▶ [TASK REQUIREMENTS]
From the data below, copy exactly the lines that lie between the one holding "Al 8.126 7.01 14.389" and the one holding "I 2.005 10.422 17.463", including both, and nothing more.
╭──
Relaxed structures from a DFT study of AlCl2I adsorbed on Al-terminated γ-TiAl(110)

They can include metastable forms and reference structures, such as a clean host or a free molecule. Learned potentials proposed many of the starting structures, and made any amorphous part.

A slab (Al49Cl2ITi36), relaxed in rev-vdW-DF2 with the first 48 atoms held:
88
Lattice="12.1905 0 0 -4.0635 11.2331 0 0 0 25" pbc="T T F"
Al 0 1.404 6
Al 4.064 1.404 6
Al 8.127 1.404 6
Al 0 4.212 6
Al 4.064 4.212 6
Al 8.127 4.212 6
Al 0 7.021 6
Al 4.064 7.021 6
Al 8.127 7.021 6
Al 0 9.829 6
Al 4.064 9.829 6
Al 8.127 9.829 6
Ti 2.032 0 7.404
Ti 6.095 0 7.404
Ti 10.159 0 7.404
Ti 2.032 2.808 7.404
Ti 6.095 2.808 7.404
Ti 10.159 2.808 7.404
Ti -2.032 5.617 7.404
Ti 2.032 5.617 7.404
Ti 6.095 5.617 7.404
Ti -2.032 8.425 7.404
Ti 2.032 8.425 7.404
Ti 6.095 8.425 7.404
Al 0 1.404 8.808
Al 4.064 1.404 8.808
Al 8.127 1.404 8.808
Al 0 4.212 8.808
Al 4.064 4.212 8.808
Al 8.127 4.212 8.808
Al 0 7.021 8.808
Al 4.064 7.021 8.808
Al 8.127 7.021 8.808
Al 0 9.829 8.808
Al 4.064 9.829 8.808
Al 8.127 9.829 8.808
Ti 2.032 0 10.212
Ti 6.095 0 10.212
Ti 10.159 0 10.212
Ti 2.032 2.808 10.212
Ti 6.095 2.808 10.212
Ti 10.159 2.808 10.212
Ti -2.032 5.617 10.212
Ti 2.032 5.617 10.212
Ti 6.095 5.617 10.212
Ti -2.032 8.425 10.212
Ti 2.032 8.425 10.212
Ti 6.095 8.425 10.212
Al 0.005 1.396 11.645
Al 4.053 1.397 11.636
Al 8.135 1.412 11.634
Al 0.001 4.217 11.627
Al 4.06 4.205 11.633
Al 8.131 4.211 11.637
Al 0 7.031 11.638
Al 4.062 7.019 11.631
Al 8.128 7.017 11.626
Al -0.006 9.834 11.649
Al 4.068 9.827 11.632
Al 8.132 9.833 11.645
Ti 6.131 0.001 13.042
Ti 10.149 0.005 13.048
Ti 2.028 2.799 13.036
Ti -2.028 5.632 13.039
Ti 2.038 5.612 13.035
Ti 6.082 5.605 13.036
Ti 6.097 8.418 13.046
Ti 6.092 2.799 13.052
Ti 10.185 2.812 13.065
Ti -2.021 8.441 13.07
Ti 2.035 8.434 13.054
Ti -2.065 11.219 13.146
Al 0 4.241 14.341
Al 8.111 6.99 14.33
Al 4.086 1.401 14.351
Al 8.14 1.411 14.378
Al 4.057 4.202 14.368
Al 8.131 4.21 14.355
Al 0.011 7.028 14.368
Al 4.063 7.018 14.361
Al 4.075 9.826 14.382
Al -0.051 1.442 14.486
Al 0.076 9.833 14.472
Al 8.007 9.784 14.48
Al -2.157 11.115 15.82
Cl 0.761 1.605 16.839
Cl 8.517 9.569 16.794
I -0.06 10.54 17.363

A slab (Al49Cl2ITi36), relaxed in rev-vdW-DF2 with the first 48 atoms held:
88
Lattice="12.1905 0 0 -4.0635 11.2331 0 0 0 25" pbc="T T F"
Al 0 1.404 6
Al 4.064 1.404 6
Al 8.127 1.404 6
Al 0 4.212 6
Al 4.064 4.212 6
Al 8.127 4.212 6
Al 0 7.021 6
Al 4.064 7.021 6
Al 8.127 7.021 6
Al 0 9.829 6
Al 4.064 9.829 6
Al 8.127 9.829 6
Ti 2.032 0 7.404
Ti 6.095 0 7.404
Ti 10.159 0 7.404
Ti 2.032 2.808 7.404
Ti 6.095 2.808 7.404
Ti 10.159 2.808 7.404
Ti -2.032 5.617 7.404
Ti 2.032 5.617 7.404
Ti 6.095 5.617 7.404
Ti -2.032 8.425 7.404
Ti 2.032 8.425 7.404
Ti 6.095 8.425 7.404
Al 0 1.404 8.808
Al 4.064 1.404 8.808
Al 8.127 1.404 8.808
Al 0 4.212 8.808
Al 4.064 4.212 8.808
Al 8.127 4.212 8.808
Al 0 7.021 8.808
Al 4.064 7.021 8.808
Al 8.127 7.021 8.808
Al 0 9.829 8.808
Al 4.064 9.829 8.808
Al 8.127 9.829 8.808
Ti 2.032 0 10.212
Ti 6.095 0 10.212
Ti 10.159 0 10.212
Ti 2.032 2.808 10.212
Ti 6.095 2.808 10.212
Ti 10.159 2.808 10.212
Ti -2.032 5.617 10.212
Ti 2.032 5.617 10.212
Ti 6.095 5.617 10.212
Ti -2.032 8.425 10.212
Ti 2.032 8.425 10.212
Ti 6.095 8.425 10.212
Al 0 1.405 11.636
Al 4.061 1.403 11.63
Al 8.129 1.405 11.629
Al 0.003 4.213 11.634
Al 4.06 4.216 11.632
Al 8.127 4.215 11.637
Al 8.127 7.012 11.636
Al 0.004 9.819 11.637
Al 4.059 9.819 11.637
Al 8.127 9.832 11.632
Al 0.009 7.028 11.651
Al 4.055 7.028 11.65
Ti 2.038 2.812 13.041
Ti 6.098 2.802 13.032
Ti 10.15 2.806 13.043
Ti -2.057 8.418 13.044
Ti 6.122 8.419 13.045
Ti 2.034 11.23 13.015
Ti -2.013 5.617 13.067
Ti 2.034 5.631 13.07
Ti 6.074 5.62 13.063
Ti -2.03 11.232 13.052
Ti 6.091 11.231 13.051
Ti 2.032 8.417 13.155
Al 0 1.403 14.358
Al 4.07 1.398 14.359
Al 8.12 1.403 14.363
Al 0 4.191 14.354
Al 4.069 4.192 14.356
Al 8.12 4.212 14.365
Al 8.126 7.01 14.389
Al -0.031 9.849 14.355
Al 4.095 9.847 14.354
Al 8.127 9.83 14.374
Al -0.079 7.003 14.517
Al 4.143 7.003 14.517
Al 2.032 8.366 15.876
Cl 0.298 7.095 16.858
Cl 3.767 7.1 16.859
I 2.005 10.422 17.463

A slab (Al49Cl2ITi36), relaxed in rev-vdW-DF2 with the first 48 atoms held:
88
Lattice="12.1905 0 0 -4.0635 11.2331 0 0 0 25" pbc="T T F"
Al 0 1.404 6
Al 4.064 1.404 6
Al 8.127 1.404 6
Al 0 4.212 6
Al 4.064 4.212 6
Al 8.127 4.212 6
Al 0 7.021 6
Al 4.064 7.021 6
Al 8.127 7.021 6
Al 0 9.829 6
Al 4.064 9.829 6
Al 8.127 9.829 6
Ti 2.032 0 7.404
Ti 6.095 0 7.404
Ti 10.159 0 7.404
Ti 2.032 2.808 7.404
Ti 6.095 2.808 7.404
Ti 10.159 2.808 7.404
Ti -2.032 5.617 7.404
Ti 2.032 5.617 7.404
Ti 6.095 5.617 7.404
Ti -2.032 8.425 7.404
Ti 2.032 8.425 7.404
Ti 6.095 8.425 7.404
Al 0 1.404 8.808
Al 4.064 1.404 8.808
Al 8.127 1.404 8.808
Al 0 4.212 8.808
Al 4.064 4.212 8.808
Al 8.127 4.212 8.808
Al 0 7.021 8.808
Al 4.064 7.021 8.808
Al 8.127 7.021 8.808
Al 0 9.829 8.808
Al 4.064 9.829 8.808
Al 8.127 9.829 8.808
Ti 2.032 0 10.212
Ti 6.095 0 10.212
Ti 10.159 0 10.212
Ti 2.032 2.808 10.212
Ti 6.095 2.808 10.212
Ti 10.159 2.808 10.212
Ti -2.032 5.617 10.212
Ti 2.032 5.617 10.212
Ti 6.095 5.617 10.212
Ti -2.032 8.425 10.212
Ti 2.032 8.425 10.212
Ti 6.095 8.425 10.212
Al -0.003 1.397 11.633
Al 4.067 1.403 11.636
Al 8.127 1.409 11.626
Al -0.002 4.211 11.632
Al 4.064 4.21 11.626
Al 8.127 4.222 11.636
Al 0.004 7.018 11.632
Al 4.069 7.025 11.645
Al 8.121 7.027 11.649
Al 0.008 9.837 11.634
Al 4.068 9.821 11.645
Al 8.117 9.822 11.636
Ti 2.019 2.798 13.037
Ti 6.099 2.824 13.038
Ti 10.165 2.804 13.035
Ti 2.033 5.61 13.046
Ti -1.995 8.427 13.043
Ti 2.021 8.43 13.048
Ti 6.091 11.223 13.037
Ti 6.12 0.004 13.063
Ti -2.03 5.626 13.053
Ti 6.107 5.633 13.069
Ti 6.062 8.412 13.148
Ti -2.034 11.225 13.052
Al 8.126 1.432 14.341
Al 4.048 4.184 14.33
Al -0.007 1.395 14.368
Al 4.068 1.403 14.354
Al -0.001 4.21 14.361
Al 8.138 4.22 14.365
Al 0.012 7.018 14.382
Al 0.014 9.836 14.378
Al 8.15 9.829 14.352
Al 3.946 6.977 14.477
Al 8.204 7.027 14.473
Al 4.009 9.869 14.486
Al 5.969 8.31 15.821
Cl 4.455 6.772 16.798
Cl 4.824 10.036 16.836
I 8.071 7.724 17.359

A slab (Al49Cl2ITi36), relaxed in rev-vdW-DF2 with the first 48 atoms held:
88
Lattice="12.1905 0 0 -4.0635 11.2331 0 0 0 25" pbc="T T F"
Al 0 1.404 6
Al 4.064 1.404 6
Al 8.127 1.404 6
Al 0 4.212 6
Al 4.064 4.212 6
Al 8.127 4.212 6
Al 0 7.021 6
Al 4.064 7.021 6
Al 8.127 7.021 6
Al 0 9.829 6
Al 4.064 9.829 6
Al 8.127 9.829 6
Ti 2.032 0 7.404
Ti 6.095 0 7.404
Ti 10.159 0 7.404
Ti 2.032 2.808 7.404
Ti 6.095 2.808 7.404
Ti 10.159 2.808 7.404
Ti -2.032 5.617 7.404
Ti 2.032 5.617 7.404
Ti 6.095 5.617 7.404
Ti -2.032 8.425 7.404
Ti 2.032 8.425 7.404
Ti 6.095 8.425 7.404
Al 0 1.404 8.808
Al 4.064 1.404 8.808
Al 8.127 1.404 8.808
Al 0 4.212 8.808
Al 4.064 4.212 8.808
Al 8.127 4.212 8.808
Al 0 7.021 8.808
Al 4.064 7.021 8.808
Al 8.127 7.021 8.808
Al 0 9.829 8.808
Al 4.064 9.829 8.808
Al 8.127 9.829 8.808
Ti 2.032 0 10.212
Ti 6.095 0 10.212
Ti 10.159 0 10.212
Ti 2.032 2.808 10.212
Ti 6.095 2.808 10.212
Ti 10.159 2.808 10.212
Ti -2.032 5.617 10.212
Ti 2.032 5.617 10.212
Ti 6.095 5.617 10.212
Ti -2.032 8.425 10.212
Ti 2.032 8.425 10.212
Ti 6.095 8.425 10.212
Al -0.006 1.396 11.628
Al 4.07 1.413 11.629
Al 8.125 1.402 11.634
Al -0.005 4.198 11.634
Al 4.067 4.219 11.636
Al 8.128 4.219 11.637
Al 0.001 7.011 11.62
Al 4.065 7.02 11.633
Al 8.132 7.029 11.647
Al 0.007 9.84 11.619
Al 4.058 9.824 11.638
Al 8.12 9.819 11.632
Ti 2.07 -0.001 13.017
Ti 2.026 2.806 13.041
Ti 6.1 2.831 13.046
Ti 10.158 2.791 13.044
Ti -2.018 5.613 13.044
Ti 2.006 5.612 13.036
Ti -1.971 8.418 13.033
Ti 1.989 8.431 13.025
Ti 6.049 11.206 13.048
Ti 6.099 0.006 13.054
╰──
▶ [EXPECTED OUTPUT]
Al 8.126 7.01 14.389
Al -0.031 9.849 14.355
Al 4.095 9.847 14.354
Al 8.127 9.83 14.374
Al -0.079 7.003 14.517
Al 4.143 7.003 14.517
Al 2.032 8.366 15.876
Cl 0.298 7.095 16.858
Cl 3.767 7.1 16.859
I 2.005 10.422 17.463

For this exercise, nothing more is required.